[ACTION ITEM] Copy out the full set of records. Keep every word the same.

[DATA PROVIDED]
Relaxed structures from a DFT study of these cases:
- a single Mo adatom on β-Si3N4(10-10) with 4.5 NH2 and 4.5 NH per nm²
- a 2-atom Mo cluster on β-Si3N4(10-10) with 4.5 NH2 and 4.5 NH per nm²
- a 3-atom Mo cluster on β-Si3N4(10-10) with 4.5 NH2 and 4.5 NH per nm²
- a 4-atom Mo cluster on β-Si3N4(10-10) with 4.5 NH2 and 4.5 NH per nm²
- a 5-atom Mo cluster on β-Si3N4(10-10) with 4.5 NH2 and 4.5 NH per nm²
- a 6-atom Mo cluster on β-Si3N4(10-10) with 4.5 NH2 and 4.5 NH per nm²

They can include metastable forms and reference structures, such as a clean host or a free molecule. Learned potentials proposed many of the starting structures, and made any amorphous part.

A slab (H30Mo3N54Si36, net moment 2 μB), relaxed in r2SCAN+rVV10 with the first 48 atoms held:
123
Lattice="11.5584 0 0 -1.5723 11.451 0 0 0 27.6" pbc="T T F"
H 10.956 0.417 2
H 8.768 2.326 2
H 6.58 4.234 2
H 4.391 6.142 2
H 2.203 8.051 2
H 0.014 9.96 2
H 4.838 0.961 3.159
H 2.649 2.87 3.159
H 0.461 4.778 3.159
H 9.831 6.686 3.159
H 7.642 8.595 3.159
H 5.454 10.504 3.159
Si 10.872 0.317 3.477
Si 8.683 2.225 3.477
Si 6.495 4.134 3.477
Si 4.306 6.042 3.477
Si 2.118 7.951 3.477
Si -0.071 9.859 3.477
N 5.232 0.477 3.956
N 9.247 0.663 3.975
N 3.044 2.386 3.956
N 7.058 2.571 3.975
N 0.855 4.294 3.956
N 4.87 4.48 3.975
N 10.225 6.203 3.956
N 2.681 6.388 3.975
N 8.037 8.111 3.956
N 0.493 8.297 3.975
N 5.848 10.02 3.956
N 9.863 10.205 3.975
N 0.355 1.511 4.179
N 9.725 3.42 4.179
N 7.536 5.328 4.179
N 5.348 7.237 4.179
N 3.159 9.145 4.179
N 0.971 11.054 4.179
Si 1.998 1.186 4.629
Si -0.19 3.095 4.629
Si 9.18 5.004 4.629
Si 6.991 6.912 4.629
Si 4.803 8.82 4.629
Si 2.614 10.729 4.629
Si 6.138 1.516 4.997
Si 3.95 3.425 4.997
Si 1.761 5.333 4.997
Si -0.427 7.242 4.997
Si 8.943 9.15 4.997
Si 6.754 11.059 4.997
N 7.267 0.602 5.928
N 5.056 2.493 5.941
N 10.055 8.23 5.949
N 7.87 10.147 5.943
N 2.879 4.414 5.952
N 0.691 6.326 5.954
N 2.095 1.276 6.355
N -0.091 3.18 6.355
N 9.286 5.087 6.356
N 7.104 7 6.36
N 4.94 8.939 6.369
N 2.724 10.831 6.358
Si 3.215 0.36 7.308
Si 1.03 2.264 7.312
Si 10.405 4.169 7.314
Si 8.226 6.075 7.316
Si 6.038 7.986 7.315
Si 3.839 9.895 7.303
Si 7.384 0.765 7.635
Si 5.186 2.642 7.661
Si 3.004 4.549 7.682
Si 0.815 6.461 7.686
Si 10.184 8.367 7.677
Si 8.014 10.275 7.661
N 6.832 2.32 8.083
N 9.632 9.951 8.135
N 8.991 0.381 8.172
N 4.646 4.206 8.154
N 2.457 6.127 8.173
N 0.253 8.038 8.168
N 4.171 1.404 8.289
N 1.967 3.326 8.28
N -0.238 5.25 8.282
N 9.113 7.176 8.29
N 2.931 8.869 8.345
N 6.944 9.076 8.319
N 4.747 11.005 8.306
N 0.135 1.246 8.394
N 9.513 3.147 8.397
N 7.34 5.054 8.401
N 5.142 6.949 8.367
N 0.753 10.791 8.38
H 5.643 0.043 8.9
Si 10.064 1.574 8.895
Si 7.865 3.468 8.864
Si 5.696 5.387 8.868
Si 3.521 7.327 8.854
Si 1.316 9.218 8.871
Si -0.874 11.116 8.875
H 7.357 8.579 9.112
H 3.89 1.49 9.257
H 1.847 3.254 9.28
H -0.235 5.074 9.277
H 9.236 6.909 9.258
Mo 5.955 10.433 10.143
N 7.537 3.209 10.523
N 9.964 1.301 10.565
N 5.466 5.283 10.575
N 3.482 7.245 10.606
N 1.33 8.986 10.572
N -0.929 10.795 10.56
H 7.344 2.24 10.786
H 5.778 4.375 10.917
H 3.737 6.305 10.919
H 9.132 0.863 10.979
H 2.563 7.532 10.953
H 0.435 9.177 11.008
H 9.706 10.911 10.963
H 6.015 5.977 11.088
H 2.062 9.502 11.063
H -0.262 11.298 11.132
H 10.472 1.86 11.233
H 8.124 3.637 11.226
Mo 5.159 8.525 11.438
Mo 4.88 10.563 12.073

A slab (H30Mo3N54Si36, net moment 2 μB), relaxed in r2SCAN+rVV10 with the first 48 atoms held:
123
Lattice="11.5584 0 0 -1.5723 11.451 0 0 0 27.6" pbc="T T F"
H 10.956 0.417 2
H 8.768 2.326 2
H 6.58 4.234 2
H 4.391 6.142 2
H 2.203 8.051 2
H 0.014 9.96 2
H 4.838 0.961 3.159
H 2.649 2.87 3.159
H 0.461 4.778 3.159
H 9.831 6.686 3.159
H 7.642 8.595 3.159
H 5.454 10.504 3.159
Si 10.872 0.317 3.477
Si 8.683 2.225 3.477
Si 6.495 4.134 3.477
Si 4.306 6.042 3.477
Si 2.118 7.951 3.477
Si -0.071 9.859 3.477
N 5.232 0.477 3.956
N 9.247 0.663 3.975
N 3.044 2.386 3.956
N 7.058 2.571 3.975
N 0.855 4.294 3.956
N 4.87 4.48 3.975
N 10.225 6.203 3.956
N 2.681 6.388 3.975
N 8.037 8.111 3.956
N 0.493 8.297 3.975
N 5.848 10.02 3.956
N 9.863 10.205 3.975
N 0.355 1.511 4.179
N 9.725 3.42 4.179
N 7.536 5.328 4.179
N 5.348 7.237 4.179
N 3.159 9.145 4.179
N 0.971 11.054 4.179
Si 1.998 1.186 4.629
Si -0.19 3.095 4.629
Si 9.18 5.004 4.629
Si 6.991 6.912 4.629
Si 4.803 8.82 4.629
Si 2.614 10.729 4.629
Si 6.138 1.516 4.997
Si 3.95 3.425 4.997
Si 1.761 5.333 4.997
Si -0.427 7.242 4.997
Si 8.943 9.15 4.997
Si 6.754 11.059 4.997
N 7.257 0.603 5.926
N 5.062 2.497 5.939
N 2.875 4.407 5.948
N 7.869 10.132 5.943
N 0.69 6.319 5.952
N 10.061 8.234 5.954
N 2.108 1.305 6.372
N -0.11 3.181 6.363
N 9.268 5.085 6.358
N 7.094 7.005 6.353
N 4.911 8.912 6.351
N 2.739 10.867 6.364
Si 3.228 0.373 7.318
Si 1.016 2.279 7.321
Si 10.378 4.168 7.326
Si 8.205 6.079 7.312
Si 6.026 7.987 7.306
Si 3.824 9.887 7.283
Si 7.404 0.75 7.639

[SOLVED EXERCISE]
Relaxed structures from a DFT study of these cases:
- a single Mo adatom on β-Si3N4(10-10) with 4.5 NH2 and 4.5 NH per nm²
- a 2-atom Mo cluster on β-Si3N4(10-10) with 4.5 NH2 and 4.5 NH per nm²
- a 3-atom Mo cluster on β-Si3N4(10-10) with 4.5 NH2 and 4.5 NH per nm²
- a 4-atom Mo cluster on β-Si3N4(10-10) with 4.5 NH2 and 4.5 NH per nm²
- a 5-atom Mo cluster on β-Si3N4(10-10) with 4.5 NH2 and 4.5 NH per nm²
- a 6-atom Mo cluster on β-Si3N4(10-10) with 4.5 NH2 and 4.5 NH per nm²

They can include metastable forms and reference structures, such as a clean host or a free molecule. Learned potentials proposed many of the starting structures, and made any amorphous part.

A slab (H30Mo3N54Si36, net moment 2 μB), relaxed in r2SCAN+rVV10 with the first 48 atoms held:
123
Lattice="11.5584 0 0 -1.5723 11.451 0 0 0 27.6" pbc="T T F"
H 10.956 0.417 2
H 8.768 2.326 2
H 6.58 4.234 2
H 4.391 6.142 2
H 2.203 8.051 2
H 0.014 9.96 2
H 4.838 0.961 3.159
H 2.649 2.87 3.159
H 0.461 4.778 3.159
H 9.831 6.686 3.159
H 7.642 8.595 3.159
H 5.454 10.504 3.159
Si 10.872 0.317 3.477
Si 8.683 2.225 3.477
Si 6.495 4.134 3.477
Si 4.306 6.042 3.477
Si 2.118 7.951 3.477
Si -0.071 9.859 3.477
N 5.232 0.477 3.956
N 9.247 0.663 3.975
N 3.044 2.386 3.956
N 7.058 2.571 3.975
N 0.855 4.294 3.956
N 4.87 4.48 3.975
N 10.225 6.203 3.956
N 2.681 6.388 3.975
N 8.037 8.111 3.956
N 0.493 8.297 3.975
N 5.848 10.02 3.956
N 9.863 10.205 3.975
N 0.355 1.511 4.179
N 9.725 3.42 4.179
N 7.536 5.328 4.179
N 5.348 7.237 4.179
N 3.159 9.145 4.179
N 0.971 11.054 4.179
Si 1.998 1.186 4.629
Si -0.19 3.095 4.629
Si 9.18 5.004 4.629
Si 6.991 6.912 4.629
Si 4.803 8.82 4.629
Si 2.614 10.729 4.629
Si 6.138 1.516 4.997
Si 3.95 3.425 4.997
Si 1.761 5.333 4.997
Si -0.427 7.242 4.997
Si 8.943 9.15 4.997
Si 6.754 11.059 4.997
N 7.267 0.602 5.928
N 5.056 2.493 5.941
N 10.055 8.23 5.949
N 7.87 10.147 5.943
N 2.879 4.414 5.952
N 0.691 6.326 5.954
N 2.095 1.276 6.355
N -0.091 3.18 6.355
N 9.286 5.087 6.356
N 7.104 7 6.36
N 4.94 8.939 6.369
N 2.724 10.831 6.358
Si 3.215 0.36 7.308
Si 1.03 2.264 7.312
Si 10.405 4.169 7.314
Si 8.226 6.075 7.316
Si 6.038 7.986 7.315
Si 3.839 9.895 7.303
Si 7.384 0.765 7.635
Si 5.186 2.642 7.661
Si 3.004 4.549 7.682
Si 0.815 6.461 7.686
Si 10.184 8.367 7.677
Si 8.014 10.275 7.661
N 6.832 2.32 8.083
N 9.632 9.951 8.135
N 8.991 0.381 8.172
N 4.646 4.206 8.154
N 2.457 6.127 8.173
N 0.253 8.038 8.168
N 4.171 1.404 8.289
N 1.967 3.326 8.28
N -0.238 5.25 8.282
N 9.113 7.176 8.29
N 2.931 8.869 8.345
N 6.944 9.076 8.319
N 4.747 11.005 8.306
N 0.135 1.246 8.394
N 9.513 3.147 8.397
N 7.34 5.054 8.401
N 5.142 6.949 8.367
N 0.753 10.791 8.38
H 5.643 0.043 8.9
Si 10.064 1.574 8.895
Si 7.865 3.468 8.864
Si 5.696 5.387 8.868
Si 3.521 7.327 8.854
Si 1.316 9.218 8.871
Si -0.874 11.116 8.875
H 7.357 8.579 9.112
H 3.89 1.49 9.257
H 1.847 3.254 9.28
H -0.235 5.074 9.277
H 9.236 6.909 9.258
Mo 5.955 10.433 10.143
N 7.537 3.209 10.523
N 9.964 1.301 10.565
N 5.466 5.283 10.575
N 3.482 7.245 10.606
N 1.33 8.986 10.572
N -0.929 10.795 10.56
H 7.344 2.24 10.786
H 5.778 4.375 10.917
H 3.737 6.305 10.919
H 9.132 0.863 10.979
H 2.563 7.532 10.953
H 0.435 9.177 11.008
H 9.706 10.911 10.963
H 6.015 5.977 11.088
H 2.062 9.502 11.063
H -0.262 11.298 11.132
H 10.472 1.86 11.233
H 8.124 3.637 11.226
Mo 5.159 8.525 11.438
Mo 4.88 10.563 12.073

A slab (H30Mo3N54Si36, net moment 2 μB), relaxed in r2SCAN+rVV10 with the first 48 atoms held:
123
Lattice="11.5584 0 0 -1.5723 11.451 0 0 0 27.6" pbc="T T F"
H 10.956 0.417 2
H 8.768 2.326 2
H 6.58 4.234 2
H 4.391 6.142 2
H 2.203 8.051 2
H 0.014 9.96 2
H 4.838 0.961 3.159
H 2.649 2.87 3.159
H 0.461 4.778 3.159
H 9.831 6.686 3.159
H 7.642 8.595 3.159
H 5.454 10.504 3.159
Si 10.872 0.317 3.477
Si 8.683 2.225 3.477
Si 6.495 4.134 3.477
Si 4.306 6.042 3.477
Si 2.118 7.951 3.477
Si -0.071 9.859 3.477
N 5.232 0.477 3.956
N 9.247 0.663 3.975
N 3.044 2.386 3.956
N 7.058 2.571 3.975
N 0.855 4.294 3.956
N 4.87 4.48 3.975
N 10.225 6.203 3.956
N 2.681 6.388 3.975
N 8.037 8.111 3.956
N 0.493 8.297 3.975
N 5.848 10.02 3.956
N 9.863 10.205 3.975
N 0.355 1.511 4.179
N 9.725 3.42 4.179
N 7.536 5.328 4.179
N 5.348 7.237 4.179
N 3.159 9.145 4.179
N 0.971 11.054 4.179
Si 1.998 1.186 4.629
Si -0.19 3.095 4.629
Si 9.18 5.004 4.629
Si 6.991 6.912 4.629
Si 4.803 8.82 4.629
Si 2.614 10.729 4.629
Si 6.138 1.516 4.997
Si 3.95 3.425 4.997
Si 1.761 5.333 4.997
Si -0.427 7.242 4.997
Si 8.943 9.15 4.997
Si 6.754 11.059 4.997
N 7.257 0.603 5.926
N 5.062 2.497 5.939
N 2.875 4.407 5.948
N 7.869 10.132 5.943
N 0.69 6.319 5.952
N 10.061 8.234 5.954
N 2.108 1.305 6.372
N -0.11 3.181 6.363
N 9.268 5.085 6.358
N 7.094 7.005 6.353
N 4.911 8.912 6.351
N 2.739 10.867 6.364
Si 3.228 0.373 7.318
Si 1.016 2.279 7.321
Si 10.378 4.168 7.326
Si 8.205 6.079 7.312
Si 6.026 7.987 7.306
Si 3.824 9.887 7.283
Si 7.404 0.75 7.639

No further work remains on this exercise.